Every line below from the one containing "CsBaCu₂Ni₂IrPd (space group" through the one containing "In₃Co₂(GeN)₂N (space group" must be transcribed exactly. Omit all lines outside that stretch.

-----

- Ra₂Sb₅Te₉ (#162): ML-r²SCAN+rVV10 lowest volume plasmon energy Ep 13.6 eV
- La₄As₂PS (#10): ML-r²SCAN+rVV10 single-crystal elastic constant C11 135 GPa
{"formula": "CoAl2SnO6", "sg": "R3", "xc": "ML-r²SCAN+U shifted to the HSE06 gap", "refractive-index anisotropy at 589 nm": 0.03}
{"formula": "SrCaVO4", "sg": "I4mm, No. 107", "xc": "ML-r²SCAN+U shifted to the HSE06 gap", "refractive-index anisotropy at 589 nm": 0.12}
{"formula": "AlBH16O20", "sg": "P21", "xc": "ML-r²SCAN+rVV10 shifted to the HSE06 gap", "refractive-index anisotropy at 589 nm": 0.06}
{"formula": "Mn4Ge4O13", "sg": "P1, No. 1", "xc": "ML-r²SCAN+U shifted to the HSE06 gap", "refractive-index anisotropy at 589 nm": 0.4}
{"formula": "SnRh2F12", "sg": "Pba2, No. 32", "xc": "ML-r²SCAN+rVV10 shifted to the HSE06 gap", "refractive-index anisotropy at 589 nm": 0.3}
{"formula": "Cs2PdF4", "sg": "C2/m, No. 12", "xc": "ML-r²SCAN shifted to the HSE06 gap", "refractive-index anisotropy at 589 nm": 0.07}
{"formula": "LaAgGaTaO6", "sg": "C2/c, No. 15", "xc": "ML-r²SCAN shifted to the HSE06 gap", "refractive-index anisotropy at 589 nm": 0.04}
{"formula": "CeBiV2O8", "sg": "I-4m2, No. 119", "xc": "ML-r²SCAN shifted to the HSE06 gap", "refractive-index anisotropy at 589 nm": 0.15}
{"formula": "P8H10N2O3", "sg": "Cc", "xc": "ML-r²SCAN+rVV10 shifted to the HSE06 gap", "refractive-index anisotropy at 589 nm": 0.09}
{"formula": "LaCoF7", "sg": "P2_1/c, No. 14", "xc": "ML-r²SCAN+rVV10 shifted to the HSE06 gap", "refractive-index anisotropy at 589 nm": 0.03}
{"formula": "GaSe3O9", "sg": "Cc, No. 9", "xc": "ML-r²SCAN+U shifted to the HSE06 gap", "refractive-index anisotropy at 589 nm": 0.3}
{"formula": "UN2O6F2", "sg": "P-3m1, No. 164", "xc": "ML-r²SCAN+rVV10 shifted to the HSE06 gap", "refractive-index anisotropy at 589 nm": 0.23}
{"formula": "Lu2SiO5", "sg": "Pnnm, No. 58", "xc": "ML-r²SCAN+U shifted to the HSE06 gap", "refractive-index anisotropy at 589 nm": 0.018}
{"formula": "SrAlPbH", "sg": "P3m1, No. 156", "xc": "ML-r²SCAN shifted to the HSE06 gap+SOC", "refractive-index anisotropy at 589 nm": 0.8}
{"formula": "C10Zn10N2O2S", "sg": "Cc, No. 9", "xc": "ML-r²SCAN+rVV10 shifted to the HSE06 gap", "refractive-index anisotropy at 589 nm": 0.3}
{"formula": "LiInS2", "sg": "P-4m2", "xc": "ML-r²SCAN+rVV10 shifted to the HSE06 gap", "refractive-index anisotropy at 589 nm": 0.018}
{"formula": "Rb2BaThTe4", "sg": "Cmc2_1, No. 36", "xc": "ML-r²SCAN+rVV10 shifted to the HSE06 gap", "refractive-index anisotropy at 589 nm": 0.23}
{"formula": "TlMn2Cl5", "sg": "I4/mcm, No. 140", "xc": "ML-r²SCAN shifted to the HSE06 gap+SOC", "refractive-index anisotropy at 589 nm": 0.03}
{"formula": "KTlMgF6", "sg": "P-31c, No. 163", "xc": "ML-r²SCAN+U shifted to the HSE06 gap", "refractive-index anisotropy at 589 nm": 0.03}
{"formula": "Sr3Ga2As2S2", "sg": "R-3m", "xc": "ML-r²SCAN+rVV10 shifted to the HSE06 gap", "refractive-index anisotropy at 589 nm": 0.3}
{"formula": "KMo2O2Cl7", "sg": "C2/c", "xc": "ML-r²SCAN+U shifted to the HSE06 gap", "refractive-index anisotropy at 589 nm": 0.11}
{"formula": "Ti2NbV2Ag4O11", "sg": "Fddd, No. 70", "xc": "ML-r²SCAN+U shifted to the HSE06 gap", "refractive-index anisotropy at 589 nm": 0.4}
{"formula": "RbCs2Tl3Cl6", "sg": "C2/m, No. 12", "xc": "ML-r²SCAN+rVV10 shifted to the HSE06 gap", "refractive-index anisotropy at 589 nm": 0.007}
{"formula": "Cr3Sn4(PO4)6", "sg": "P-1, No. 2", "xc": "ML-r²SCAN+U shifted to the HSE06 gap", "refractive-index anisotropy at 589 nm": 0.07}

HfMn₂Pd₈ (space group C2/m) by ML-r²SCAN => ρ·λ 23.7 ×10⁻¹⁶ Ω m²
Hf₆Zr₈ScGa (space group I4mm) by ML-r²SCAN => ρ·λ 15.8 ×10⁻¹⁶ Ω m²
Mg₅Sn₂ (space group Ibam) by ML-r²SCAN => ρ·λ 18.3 ×10⁻¹⁶ Ω m²
Ca₁₄Ni₇Sn₂₈Ir₂₁Pd₄Au₅ (space group C2) by ML-r²SCAN => ρ·λ 29.8 ×10⁻¹⁶ Ω m²
Sr4Sc3P6Pd15O9 (space group R3m) by ML-r²SCAN => ρ·λ 36.9 ×10⁻¹⁶ Ω m²
Lu₁₄InGaAu₆ (space group P1) by ML-r²SCAN => ρ·λ 41.6 ×10⁻¹⁶ Ω m²
K₂Ce₂Te₂S (space group C2/m) by ML-r2SCAN+rVV10 => ρ·λ 171 ×10⁻¹⁶ Ω m²
Sr₂MnPt₇P₃ (space group I4̄m2) by ML-r²SCAN => ρ·λ 29.0 ×10⁻¹⁶ Ω m²
BaSi (space group P63/mmc) by ML-r2SCAN+rVV10 => ρ·λ 59.4 ×10⁻¹⁶ Ω m²
USb₄Se₈ (space group R3̄m) by ML-r²SCAN => ρ·λ 197 ×10⁻¹⁶ Ω m²
CsBaCu₂Ni₂IrPd (space group Amm2) by ML-r²SCAN => ρ·λ 30.5 ×10⁻¹⁶ Ω m²
NaNb₂O₄ (space group Imm2) by ML-r²SCAN => ρ·λ 32.2 ×10⁻¹⁶ Ω m²
Sc4GaAu (space group C2/c) by ML-r²SCAN => ρ·λ 29.5 ×10⁻¹⁶ Ω m²
In₃Co₂(GeN)₂N (space group I4/mmm) by ML-r²SCAN => ρ·λ 26.6 ×10⁻¹⁶ Ω m²
RbEr2Si2Pd2 (space group Cm) by ML-r²SCAN => ρ·λ 31.0 ×10⁻¹⁶ Ω m²
Hf₄Pt₃Cu (space group Pm) by ML-r²SCAN => ρ·λ 20.2 ×10⁻¹⁶ Ω m²
BaCa2ZrAl4 (space group P4/mmm) by ML-r²SCAN => ρ·λ 25.4 ×10⁻¹⁶ Ω m²
FrY (space group P4/nmm) by ML-r²SCAN => ρ·λ 50.6 ×10⁻¹⁶ Ω m²
LaIr₄Ge (space group Cmmm) by ML-r²SCAN => ρ·λ 14.9 ×10⁻¹⁶ Ω m²
Mn3NbZn6Ni6 (space group Pm) by ML-r²SCAN => ρ·λ 18.3 ×10⁻¹⁶ Ω m²
La₂Cu₁₅Zn₂ (space group R3̄m) by ML-r²SCAN => ρ·λ 15.4 ×10⁻¹⁶ Ω m²
Zr₄ZnB (space group P4/mcc) by ML-r²SCAN => ρ·λ 15.7 ×10⁻¹⁶ Ω m²
Ca2Au3InSn4 (space group P4/nmm) by ML-r²SCAN => ρ·λ 23.1 ×10⁻¹⁶ Ω m²
Mg₃Zn₈Ga (space group R3m) by ML-r²SCAN => ρ·λ 12.4 ×10⁻¹⁶ Ω m²
Pr₃Y₂SnBiTe₃ (space group I4̄) by ML-r2SCAN+rVV10 => ρ·λ 26.2 ×10⁻¹⁶ Ω m²
Hf₈C₃N₄ (space group C2/m) by ML-r²SCAN => ρ·λ 20.2 ×10⁻¹⁶ Ω m²
Ti₂IrB₃ (space group P3̄m1) by ML-r²SCAN => ρ·λ 18.3 ×10⁻¹⁶ Ω m²
Mg3Pt2Sn (space group Pmc21) by ML-r²SCAN => ρ·λ 15.7 ×10⁻¹⁶ Ω m²
Ti2CoNiPt2Zn2 (space group P-4m2) by ML-r²SCAN => ρ·λ 15.6 ×10⁻¹⁶ Ω m²
ScRhSbAl₄ (space group P4/mmm) by ML-r²SCAN => ρ·λ 19.2 ×10⁻¹⁶ Ω m²
Sc₄PdC₂ (space group Cmcm) by ML-r²SCAN => ρ·λ 23.5 ×10⁻¹⁶ Ω m²
Zn4Rh5 (space group I4/mmm) by ML-r²SCAN => ρ·λ 12.2 ×10⁻¹⁶ Ω m²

-----

RESPONSE
CsBaCu₂Ni₂IrPd (space group Amm2) by ML-r²SCAN => ρ·λ 30.5 ×10⁻¹⁶ Ω m²
NaNb₂O₄ (space group Imm2) by ML-r²SCAN => ρ·λ 32.2 ×10⁻¹⁶ Ω m²
Sc4GaAu (space group C2/c) by ML-r²SCAN => ρ·λ 29.5 ×10⁻¹⁶ Ω m²
In₃Co₂(GeN)₂N (space group I4/mmm) by ML-r²SCAN => ρ·λ 26.6 ×10⁻¹⁶ Ω m²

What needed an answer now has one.